* **The task**
Which lines below contain "periodic"? Pull them out.

[Dataset — start]

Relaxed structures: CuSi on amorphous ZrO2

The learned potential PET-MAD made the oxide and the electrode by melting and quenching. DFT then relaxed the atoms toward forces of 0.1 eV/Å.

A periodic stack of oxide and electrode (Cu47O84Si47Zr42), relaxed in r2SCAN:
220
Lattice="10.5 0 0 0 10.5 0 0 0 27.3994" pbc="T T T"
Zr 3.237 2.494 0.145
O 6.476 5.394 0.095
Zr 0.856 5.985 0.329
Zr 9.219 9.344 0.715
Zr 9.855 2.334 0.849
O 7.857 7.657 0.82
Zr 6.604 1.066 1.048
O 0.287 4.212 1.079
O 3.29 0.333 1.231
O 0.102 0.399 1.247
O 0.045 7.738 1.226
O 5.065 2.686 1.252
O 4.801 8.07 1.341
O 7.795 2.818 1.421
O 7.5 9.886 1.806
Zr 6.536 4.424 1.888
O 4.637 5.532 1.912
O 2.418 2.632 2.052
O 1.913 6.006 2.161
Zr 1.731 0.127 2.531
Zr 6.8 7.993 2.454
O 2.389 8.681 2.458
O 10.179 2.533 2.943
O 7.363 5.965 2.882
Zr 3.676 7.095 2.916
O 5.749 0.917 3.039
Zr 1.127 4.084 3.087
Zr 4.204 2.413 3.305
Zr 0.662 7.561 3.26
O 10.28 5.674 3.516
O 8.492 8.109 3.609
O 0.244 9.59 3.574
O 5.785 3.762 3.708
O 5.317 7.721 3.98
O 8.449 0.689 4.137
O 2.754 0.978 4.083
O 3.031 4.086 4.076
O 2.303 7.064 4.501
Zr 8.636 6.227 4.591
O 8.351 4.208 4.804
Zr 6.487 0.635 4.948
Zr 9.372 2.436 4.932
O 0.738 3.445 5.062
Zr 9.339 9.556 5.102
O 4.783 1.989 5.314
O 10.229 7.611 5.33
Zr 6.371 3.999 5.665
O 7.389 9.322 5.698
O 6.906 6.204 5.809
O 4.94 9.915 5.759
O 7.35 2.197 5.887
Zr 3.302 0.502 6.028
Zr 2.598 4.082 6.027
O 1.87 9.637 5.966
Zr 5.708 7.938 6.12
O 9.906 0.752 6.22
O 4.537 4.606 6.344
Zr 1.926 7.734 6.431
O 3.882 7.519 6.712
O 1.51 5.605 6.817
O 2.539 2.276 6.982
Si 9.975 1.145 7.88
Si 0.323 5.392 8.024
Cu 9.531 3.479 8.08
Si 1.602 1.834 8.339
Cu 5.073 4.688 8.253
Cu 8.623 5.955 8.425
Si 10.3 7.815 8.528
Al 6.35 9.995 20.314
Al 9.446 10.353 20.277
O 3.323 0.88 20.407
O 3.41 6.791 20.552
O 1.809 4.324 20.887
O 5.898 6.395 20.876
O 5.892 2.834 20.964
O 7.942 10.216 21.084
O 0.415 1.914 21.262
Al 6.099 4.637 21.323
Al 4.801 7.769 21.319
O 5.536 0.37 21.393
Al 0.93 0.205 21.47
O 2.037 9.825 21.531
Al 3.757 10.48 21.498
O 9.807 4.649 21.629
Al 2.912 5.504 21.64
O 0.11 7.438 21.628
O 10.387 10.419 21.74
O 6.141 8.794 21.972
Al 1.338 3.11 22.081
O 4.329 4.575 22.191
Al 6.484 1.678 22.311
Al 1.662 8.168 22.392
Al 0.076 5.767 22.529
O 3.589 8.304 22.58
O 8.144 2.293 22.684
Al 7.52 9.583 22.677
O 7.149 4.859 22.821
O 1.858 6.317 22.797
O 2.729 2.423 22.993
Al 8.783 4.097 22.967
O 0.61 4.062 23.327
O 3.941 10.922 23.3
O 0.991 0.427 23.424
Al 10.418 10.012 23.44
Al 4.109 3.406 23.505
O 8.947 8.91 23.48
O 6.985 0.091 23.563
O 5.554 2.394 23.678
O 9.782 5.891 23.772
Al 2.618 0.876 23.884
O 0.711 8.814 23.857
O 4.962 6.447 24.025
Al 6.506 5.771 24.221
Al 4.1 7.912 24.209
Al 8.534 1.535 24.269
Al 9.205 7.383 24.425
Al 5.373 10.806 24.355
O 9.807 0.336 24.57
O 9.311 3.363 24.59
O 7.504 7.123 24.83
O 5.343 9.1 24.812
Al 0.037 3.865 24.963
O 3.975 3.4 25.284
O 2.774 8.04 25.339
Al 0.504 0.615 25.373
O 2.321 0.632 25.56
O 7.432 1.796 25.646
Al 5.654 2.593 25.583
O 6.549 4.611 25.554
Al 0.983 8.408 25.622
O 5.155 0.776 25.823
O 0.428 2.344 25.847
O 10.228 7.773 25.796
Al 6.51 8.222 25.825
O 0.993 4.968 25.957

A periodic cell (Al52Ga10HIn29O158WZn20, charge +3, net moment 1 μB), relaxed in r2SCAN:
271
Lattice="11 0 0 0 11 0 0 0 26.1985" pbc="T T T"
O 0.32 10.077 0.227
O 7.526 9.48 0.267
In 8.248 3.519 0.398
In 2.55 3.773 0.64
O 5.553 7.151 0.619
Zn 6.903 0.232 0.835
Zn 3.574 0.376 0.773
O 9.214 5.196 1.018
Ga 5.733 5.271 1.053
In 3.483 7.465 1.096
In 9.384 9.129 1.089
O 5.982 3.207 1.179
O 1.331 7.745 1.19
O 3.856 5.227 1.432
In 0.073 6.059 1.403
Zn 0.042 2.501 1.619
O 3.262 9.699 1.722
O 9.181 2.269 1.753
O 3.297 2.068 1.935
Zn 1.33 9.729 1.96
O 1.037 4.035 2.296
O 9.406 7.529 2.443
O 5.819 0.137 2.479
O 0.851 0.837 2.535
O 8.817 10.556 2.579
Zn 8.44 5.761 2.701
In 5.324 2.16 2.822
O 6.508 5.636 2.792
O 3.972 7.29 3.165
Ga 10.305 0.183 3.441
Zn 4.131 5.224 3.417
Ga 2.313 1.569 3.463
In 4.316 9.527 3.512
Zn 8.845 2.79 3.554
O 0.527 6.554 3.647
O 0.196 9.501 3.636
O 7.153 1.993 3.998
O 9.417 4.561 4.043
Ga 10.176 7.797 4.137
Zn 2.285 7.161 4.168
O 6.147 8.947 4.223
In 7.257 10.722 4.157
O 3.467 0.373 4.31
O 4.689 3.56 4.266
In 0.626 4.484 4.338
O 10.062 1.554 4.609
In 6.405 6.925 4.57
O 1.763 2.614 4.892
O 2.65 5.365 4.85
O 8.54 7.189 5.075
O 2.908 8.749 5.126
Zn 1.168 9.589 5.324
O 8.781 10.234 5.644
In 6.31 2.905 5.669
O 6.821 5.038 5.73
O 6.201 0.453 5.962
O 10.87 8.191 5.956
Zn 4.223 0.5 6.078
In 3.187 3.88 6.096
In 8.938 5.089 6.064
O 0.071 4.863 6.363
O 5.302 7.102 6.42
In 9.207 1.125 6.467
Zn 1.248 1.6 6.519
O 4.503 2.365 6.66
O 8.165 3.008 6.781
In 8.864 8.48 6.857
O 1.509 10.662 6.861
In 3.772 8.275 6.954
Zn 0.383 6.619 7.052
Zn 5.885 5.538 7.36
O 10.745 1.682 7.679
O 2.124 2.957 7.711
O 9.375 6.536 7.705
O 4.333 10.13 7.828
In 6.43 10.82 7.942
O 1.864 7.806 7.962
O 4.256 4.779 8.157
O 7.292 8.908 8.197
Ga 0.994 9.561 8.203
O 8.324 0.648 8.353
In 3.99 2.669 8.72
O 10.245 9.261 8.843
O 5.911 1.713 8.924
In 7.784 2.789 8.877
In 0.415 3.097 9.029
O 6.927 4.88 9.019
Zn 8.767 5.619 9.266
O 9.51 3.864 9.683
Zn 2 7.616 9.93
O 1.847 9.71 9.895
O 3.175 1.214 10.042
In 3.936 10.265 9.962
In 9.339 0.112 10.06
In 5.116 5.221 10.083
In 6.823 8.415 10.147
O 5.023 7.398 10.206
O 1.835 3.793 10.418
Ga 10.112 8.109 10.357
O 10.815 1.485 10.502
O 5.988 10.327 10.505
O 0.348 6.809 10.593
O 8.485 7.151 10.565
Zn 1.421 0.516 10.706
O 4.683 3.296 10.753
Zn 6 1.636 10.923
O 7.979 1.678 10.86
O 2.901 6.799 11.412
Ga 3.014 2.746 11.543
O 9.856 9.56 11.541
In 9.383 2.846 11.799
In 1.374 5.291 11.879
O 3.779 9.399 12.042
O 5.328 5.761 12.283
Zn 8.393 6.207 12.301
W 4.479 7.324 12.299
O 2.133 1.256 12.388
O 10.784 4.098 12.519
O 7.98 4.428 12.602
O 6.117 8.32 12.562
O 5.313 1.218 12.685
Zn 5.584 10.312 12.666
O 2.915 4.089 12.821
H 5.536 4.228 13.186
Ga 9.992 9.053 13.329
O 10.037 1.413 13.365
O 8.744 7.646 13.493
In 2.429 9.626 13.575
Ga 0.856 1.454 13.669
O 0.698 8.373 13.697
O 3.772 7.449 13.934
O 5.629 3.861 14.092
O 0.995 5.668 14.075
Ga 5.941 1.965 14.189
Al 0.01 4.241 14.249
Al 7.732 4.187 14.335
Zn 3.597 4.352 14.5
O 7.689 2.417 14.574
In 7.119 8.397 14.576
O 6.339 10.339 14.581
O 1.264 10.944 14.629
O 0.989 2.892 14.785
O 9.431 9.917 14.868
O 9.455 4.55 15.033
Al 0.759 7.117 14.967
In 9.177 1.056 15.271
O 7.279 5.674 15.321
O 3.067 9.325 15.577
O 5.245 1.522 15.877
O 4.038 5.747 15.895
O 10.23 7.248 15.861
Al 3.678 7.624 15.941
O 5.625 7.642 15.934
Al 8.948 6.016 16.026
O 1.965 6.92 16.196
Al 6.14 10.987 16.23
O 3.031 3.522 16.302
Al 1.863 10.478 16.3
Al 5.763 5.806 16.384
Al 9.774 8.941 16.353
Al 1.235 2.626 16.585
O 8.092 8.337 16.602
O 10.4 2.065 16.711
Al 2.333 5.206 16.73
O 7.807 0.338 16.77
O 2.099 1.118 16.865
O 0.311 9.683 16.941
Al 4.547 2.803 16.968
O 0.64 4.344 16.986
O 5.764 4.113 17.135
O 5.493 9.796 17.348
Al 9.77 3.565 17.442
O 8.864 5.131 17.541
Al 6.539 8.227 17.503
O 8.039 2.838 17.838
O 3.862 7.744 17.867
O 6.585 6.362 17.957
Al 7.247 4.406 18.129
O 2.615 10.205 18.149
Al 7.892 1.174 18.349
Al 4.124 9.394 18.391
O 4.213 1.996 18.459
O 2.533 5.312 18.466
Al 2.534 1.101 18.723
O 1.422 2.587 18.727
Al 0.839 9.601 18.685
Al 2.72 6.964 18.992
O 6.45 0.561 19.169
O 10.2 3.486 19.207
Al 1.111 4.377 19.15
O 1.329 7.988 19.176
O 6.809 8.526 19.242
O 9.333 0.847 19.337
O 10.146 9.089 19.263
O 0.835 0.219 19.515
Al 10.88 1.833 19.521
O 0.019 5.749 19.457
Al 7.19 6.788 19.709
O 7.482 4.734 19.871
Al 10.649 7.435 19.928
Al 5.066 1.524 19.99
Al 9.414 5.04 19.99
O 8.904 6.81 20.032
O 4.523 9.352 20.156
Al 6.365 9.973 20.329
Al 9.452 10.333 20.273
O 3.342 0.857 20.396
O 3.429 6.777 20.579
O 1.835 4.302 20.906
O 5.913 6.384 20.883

[Dataset — finish]
[Dataset — start]

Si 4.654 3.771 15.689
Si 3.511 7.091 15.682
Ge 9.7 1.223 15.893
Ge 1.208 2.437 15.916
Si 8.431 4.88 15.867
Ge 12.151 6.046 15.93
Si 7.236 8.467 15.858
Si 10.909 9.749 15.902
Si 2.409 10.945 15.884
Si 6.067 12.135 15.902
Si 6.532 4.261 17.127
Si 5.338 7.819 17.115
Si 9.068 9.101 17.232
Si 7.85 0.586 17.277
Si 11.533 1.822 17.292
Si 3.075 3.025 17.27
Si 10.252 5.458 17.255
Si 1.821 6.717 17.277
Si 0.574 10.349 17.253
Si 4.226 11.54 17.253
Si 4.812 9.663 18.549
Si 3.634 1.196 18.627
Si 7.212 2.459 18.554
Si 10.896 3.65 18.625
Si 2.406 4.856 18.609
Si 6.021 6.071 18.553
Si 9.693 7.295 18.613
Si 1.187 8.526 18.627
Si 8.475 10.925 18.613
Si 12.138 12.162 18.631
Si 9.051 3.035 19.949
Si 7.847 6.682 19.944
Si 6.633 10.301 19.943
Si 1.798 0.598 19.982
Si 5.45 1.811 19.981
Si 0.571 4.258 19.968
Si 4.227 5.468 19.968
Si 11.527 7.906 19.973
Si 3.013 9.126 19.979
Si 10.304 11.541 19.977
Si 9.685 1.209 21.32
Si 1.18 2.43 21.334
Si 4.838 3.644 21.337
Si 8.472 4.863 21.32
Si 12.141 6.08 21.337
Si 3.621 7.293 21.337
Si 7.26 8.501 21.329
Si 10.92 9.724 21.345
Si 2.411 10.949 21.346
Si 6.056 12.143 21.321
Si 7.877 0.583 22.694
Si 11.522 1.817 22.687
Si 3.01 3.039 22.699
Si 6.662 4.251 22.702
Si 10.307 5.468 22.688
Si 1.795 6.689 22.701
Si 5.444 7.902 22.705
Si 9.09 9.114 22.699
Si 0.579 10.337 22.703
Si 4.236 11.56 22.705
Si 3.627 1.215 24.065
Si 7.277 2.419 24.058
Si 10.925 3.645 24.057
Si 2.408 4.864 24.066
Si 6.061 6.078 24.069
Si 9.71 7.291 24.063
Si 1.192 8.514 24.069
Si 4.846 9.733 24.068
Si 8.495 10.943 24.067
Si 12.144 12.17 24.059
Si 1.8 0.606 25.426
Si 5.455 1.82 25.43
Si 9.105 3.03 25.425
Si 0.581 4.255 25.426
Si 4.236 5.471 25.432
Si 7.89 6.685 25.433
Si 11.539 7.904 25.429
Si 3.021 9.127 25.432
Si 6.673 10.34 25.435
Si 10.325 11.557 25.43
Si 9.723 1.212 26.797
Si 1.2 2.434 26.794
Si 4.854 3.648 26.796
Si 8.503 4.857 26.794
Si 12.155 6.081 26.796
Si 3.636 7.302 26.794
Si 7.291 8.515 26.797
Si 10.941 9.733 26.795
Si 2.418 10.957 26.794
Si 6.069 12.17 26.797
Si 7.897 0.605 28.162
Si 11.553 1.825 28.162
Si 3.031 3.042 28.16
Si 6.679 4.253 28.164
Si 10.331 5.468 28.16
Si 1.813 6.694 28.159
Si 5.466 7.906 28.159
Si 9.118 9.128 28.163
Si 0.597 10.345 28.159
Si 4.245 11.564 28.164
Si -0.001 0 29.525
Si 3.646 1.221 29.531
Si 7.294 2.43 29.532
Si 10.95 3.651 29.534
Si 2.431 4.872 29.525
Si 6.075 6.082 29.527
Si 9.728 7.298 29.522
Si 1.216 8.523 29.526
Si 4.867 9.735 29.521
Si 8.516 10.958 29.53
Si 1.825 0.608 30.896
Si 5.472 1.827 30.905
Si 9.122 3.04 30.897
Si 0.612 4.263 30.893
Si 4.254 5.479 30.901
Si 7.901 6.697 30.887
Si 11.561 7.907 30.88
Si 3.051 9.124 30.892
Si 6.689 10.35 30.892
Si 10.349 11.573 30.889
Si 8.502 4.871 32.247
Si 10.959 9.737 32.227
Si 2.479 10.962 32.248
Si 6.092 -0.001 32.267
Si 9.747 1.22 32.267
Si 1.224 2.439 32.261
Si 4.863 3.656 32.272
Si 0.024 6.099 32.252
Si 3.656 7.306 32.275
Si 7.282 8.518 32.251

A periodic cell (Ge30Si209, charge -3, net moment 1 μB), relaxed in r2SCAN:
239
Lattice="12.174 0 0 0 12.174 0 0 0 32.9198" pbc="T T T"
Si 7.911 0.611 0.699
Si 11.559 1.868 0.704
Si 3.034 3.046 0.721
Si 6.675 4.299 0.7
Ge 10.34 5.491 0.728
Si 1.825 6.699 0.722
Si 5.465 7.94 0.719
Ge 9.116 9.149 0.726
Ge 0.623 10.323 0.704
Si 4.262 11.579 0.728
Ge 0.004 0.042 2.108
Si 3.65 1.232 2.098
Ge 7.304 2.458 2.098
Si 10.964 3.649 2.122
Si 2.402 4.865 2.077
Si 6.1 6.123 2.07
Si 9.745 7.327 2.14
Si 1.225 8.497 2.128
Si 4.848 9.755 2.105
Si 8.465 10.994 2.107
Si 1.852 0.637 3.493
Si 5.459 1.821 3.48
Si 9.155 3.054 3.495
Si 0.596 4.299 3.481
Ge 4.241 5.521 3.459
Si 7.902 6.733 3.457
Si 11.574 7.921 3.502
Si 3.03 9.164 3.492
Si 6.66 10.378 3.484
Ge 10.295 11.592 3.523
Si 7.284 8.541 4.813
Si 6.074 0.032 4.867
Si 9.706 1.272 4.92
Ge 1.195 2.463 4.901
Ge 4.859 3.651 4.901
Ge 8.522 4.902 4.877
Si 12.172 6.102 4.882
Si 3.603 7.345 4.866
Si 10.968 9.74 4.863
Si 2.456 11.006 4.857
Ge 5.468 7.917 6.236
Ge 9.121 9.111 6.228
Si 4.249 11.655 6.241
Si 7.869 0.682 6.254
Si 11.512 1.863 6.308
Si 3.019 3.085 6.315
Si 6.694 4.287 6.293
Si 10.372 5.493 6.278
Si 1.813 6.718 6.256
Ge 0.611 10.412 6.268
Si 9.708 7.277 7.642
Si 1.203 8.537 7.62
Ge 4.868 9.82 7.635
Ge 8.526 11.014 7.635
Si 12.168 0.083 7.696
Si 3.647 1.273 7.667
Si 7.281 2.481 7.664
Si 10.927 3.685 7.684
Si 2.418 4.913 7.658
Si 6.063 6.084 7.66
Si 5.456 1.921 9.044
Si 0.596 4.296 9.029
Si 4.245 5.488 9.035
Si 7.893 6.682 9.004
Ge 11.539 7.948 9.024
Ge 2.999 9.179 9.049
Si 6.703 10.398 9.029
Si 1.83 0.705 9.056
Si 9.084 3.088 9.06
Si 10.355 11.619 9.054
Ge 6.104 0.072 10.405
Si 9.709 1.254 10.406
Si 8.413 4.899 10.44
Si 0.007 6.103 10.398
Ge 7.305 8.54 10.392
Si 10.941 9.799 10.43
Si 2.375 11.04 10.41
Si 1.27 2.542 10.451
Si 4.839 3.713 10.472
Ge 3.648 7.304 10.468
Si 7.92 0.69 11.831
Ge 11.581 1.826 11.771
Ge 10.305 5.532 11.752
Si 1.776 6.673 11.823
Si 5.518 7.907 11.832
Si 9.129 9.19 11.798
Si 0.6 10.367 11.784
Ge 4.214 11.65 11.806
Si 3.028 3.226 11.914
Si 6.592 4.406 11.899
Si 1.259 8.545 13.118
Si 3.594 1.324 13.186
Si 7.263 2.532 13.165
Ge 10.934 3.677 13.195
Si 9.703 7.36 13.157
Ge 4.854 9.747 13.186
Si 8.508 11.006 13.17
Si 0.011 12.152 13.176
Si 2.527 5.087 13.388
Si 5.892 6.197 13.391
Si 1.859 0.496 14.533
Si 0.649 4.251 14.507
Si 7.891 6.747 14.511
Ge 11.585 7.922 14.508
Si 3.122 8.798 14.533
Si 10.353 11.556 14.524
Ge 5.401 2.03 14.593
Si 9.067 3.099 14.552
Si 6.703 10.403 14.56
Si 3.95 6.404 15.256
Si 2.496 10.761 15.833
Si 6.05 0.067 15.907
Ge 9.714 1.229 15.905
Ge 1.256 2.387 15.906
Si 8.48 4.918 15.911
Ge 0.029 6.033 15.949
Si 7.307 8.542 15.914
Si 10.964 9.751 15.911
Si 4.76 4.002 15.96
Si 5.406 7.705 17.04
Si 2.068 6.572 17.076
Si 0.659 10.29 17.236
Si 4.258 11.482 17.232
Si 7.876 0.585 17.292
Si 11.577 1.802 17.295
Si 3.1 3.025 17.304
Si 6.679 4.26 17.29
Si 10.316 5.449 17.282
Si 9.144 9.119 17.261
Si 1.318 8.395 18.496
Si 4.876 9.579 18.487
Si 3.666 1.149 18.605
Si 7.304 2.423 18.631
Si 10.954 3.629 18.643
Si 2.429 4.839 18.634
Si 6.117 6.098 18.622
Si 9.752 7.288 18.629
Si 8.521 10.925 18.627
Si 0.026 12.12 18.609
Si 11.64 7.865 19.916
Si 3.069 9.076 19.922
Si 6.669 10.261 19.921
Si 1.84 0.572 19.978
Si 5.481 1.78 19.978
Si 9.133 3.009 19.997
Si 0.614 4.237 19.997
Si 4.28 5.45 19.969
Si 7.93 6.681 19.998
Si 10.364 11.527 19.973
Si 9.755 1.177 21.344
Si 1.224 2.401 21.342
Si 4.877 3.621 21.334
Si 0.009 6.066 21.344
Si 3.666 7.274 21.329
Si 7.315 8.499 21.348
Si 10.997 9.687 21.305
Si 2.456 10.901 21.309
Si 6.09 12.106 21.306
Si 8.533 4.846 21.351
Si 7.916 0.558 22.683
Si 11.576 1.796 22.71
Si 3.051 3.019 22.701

[Dataset — finish]
[Dataset — start]

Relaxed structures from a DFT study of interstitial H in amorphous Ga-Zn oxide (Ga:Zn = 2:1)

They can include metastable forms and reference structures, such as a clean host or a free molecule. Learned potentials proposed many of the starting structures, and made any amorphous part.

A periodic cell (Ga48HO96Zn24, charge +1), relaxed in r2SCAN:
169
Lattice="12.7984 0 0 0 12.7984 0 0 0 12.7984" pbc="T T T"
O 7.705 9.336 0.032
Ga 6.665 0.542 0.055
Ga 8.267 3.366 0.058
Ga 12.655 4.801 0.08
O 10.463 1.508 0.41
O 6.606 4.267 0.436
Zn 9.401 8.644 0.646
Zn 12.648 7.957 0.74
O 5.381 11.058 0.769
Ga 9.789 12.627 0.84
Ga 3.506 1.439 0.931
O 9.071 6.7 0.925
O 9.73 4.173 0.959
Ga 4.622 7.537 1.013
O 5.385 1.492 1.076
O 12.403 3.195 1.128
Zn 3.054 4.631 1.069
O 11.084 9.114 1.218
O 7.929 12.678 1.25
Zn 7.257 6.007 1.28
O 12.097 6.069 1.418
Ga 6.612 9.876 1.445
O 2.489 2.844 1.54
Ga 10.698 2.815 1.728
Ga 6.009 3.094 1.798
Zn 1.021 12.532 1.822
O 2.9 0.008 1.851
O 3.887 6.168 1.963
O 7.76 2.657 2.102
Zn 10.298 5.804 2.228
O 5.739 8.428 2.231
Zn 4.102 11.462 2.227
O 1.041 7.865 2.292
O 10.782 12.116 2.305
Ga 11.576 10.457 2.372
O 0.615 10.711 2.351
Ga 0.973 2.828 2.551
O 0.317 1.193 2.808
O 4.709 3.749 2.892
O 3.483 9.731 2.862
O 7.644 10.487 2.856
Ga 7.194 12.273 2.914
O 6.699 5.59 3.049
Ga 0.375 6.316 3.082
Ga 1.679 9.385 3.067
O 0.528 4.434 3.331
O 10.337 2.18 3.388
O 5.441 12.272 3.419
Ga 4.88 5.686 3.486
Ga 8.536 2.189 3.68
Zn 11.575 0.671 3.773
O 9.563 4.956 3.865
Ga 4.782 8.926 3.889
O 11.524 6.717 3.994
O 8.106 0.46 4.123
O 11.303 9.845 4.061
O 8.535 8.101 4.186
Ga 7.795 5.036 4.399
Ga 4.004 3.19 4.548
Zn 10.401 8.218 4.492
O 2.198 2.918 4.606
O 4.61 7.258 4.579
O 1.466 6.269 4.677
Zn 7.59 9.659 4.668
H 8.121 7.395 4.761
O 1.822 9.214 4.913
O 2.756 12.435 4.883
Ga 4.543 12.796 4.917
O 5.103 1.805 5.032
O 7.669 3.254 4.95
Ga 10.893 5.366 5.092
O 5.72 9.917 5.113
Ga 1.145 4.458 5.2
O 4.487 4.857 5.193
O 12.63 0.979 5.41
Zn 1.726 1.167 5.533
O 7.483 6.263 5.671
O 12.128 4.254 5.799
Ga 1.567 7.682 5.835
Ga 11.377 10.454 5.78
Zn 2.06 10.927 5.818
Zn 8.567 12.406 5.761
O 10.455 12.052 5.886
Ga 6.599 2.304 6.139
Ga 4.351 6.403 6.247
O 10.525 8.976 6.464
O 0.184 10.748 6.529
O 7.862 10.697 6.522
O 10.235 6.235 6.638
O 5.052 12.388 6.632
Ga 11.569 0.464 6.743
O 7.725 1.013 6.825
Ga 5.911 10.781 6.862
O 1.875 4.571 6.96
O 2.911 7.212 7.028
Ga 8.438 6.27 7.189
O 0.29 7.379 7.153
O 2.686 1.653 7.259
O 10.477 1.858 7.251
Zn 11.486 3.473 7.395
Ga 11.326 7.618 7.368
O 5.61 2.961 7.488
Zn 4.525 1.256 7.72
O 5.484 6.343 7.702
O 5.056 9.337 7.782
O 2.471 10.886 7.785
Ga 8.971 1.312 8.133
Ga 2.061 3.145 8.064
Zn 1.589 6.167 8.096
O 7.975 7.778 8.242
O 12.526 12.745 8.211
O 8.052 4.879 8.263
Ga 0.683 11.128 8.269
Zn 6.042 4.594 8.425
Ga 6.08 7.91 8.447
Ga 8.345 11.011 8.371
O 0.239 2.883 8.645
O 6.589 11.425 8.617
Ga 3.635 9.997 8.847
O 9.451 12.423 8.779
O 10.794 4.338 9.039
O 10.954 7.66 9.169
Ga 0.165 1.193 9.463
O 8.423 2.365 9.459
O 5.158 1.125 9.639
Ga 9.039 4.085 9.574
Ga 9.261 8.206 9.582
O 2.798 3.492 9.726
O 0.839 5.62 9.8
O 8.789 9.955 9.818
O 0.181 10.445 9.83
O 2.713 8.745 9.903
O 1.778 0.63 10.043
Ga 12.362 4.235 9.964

[Dataset — finish]

* **Exercise answer**
A periodic stack of oxide and electrode (Cu47O84Si47Zr42), relaxed in r2SCAN:
A periodic cell (Al52Ga10HIn29O158WZn20, charge +3, net moment 1 μB), relaxed in r2SCAN:
A periodic cell (Ge30Si209, charge -3, net moment 1 μB), relaxed in r2SCAN:
A periodic cell (Ga48HO96Zn24, charge +1), relaxed in r2SCAN:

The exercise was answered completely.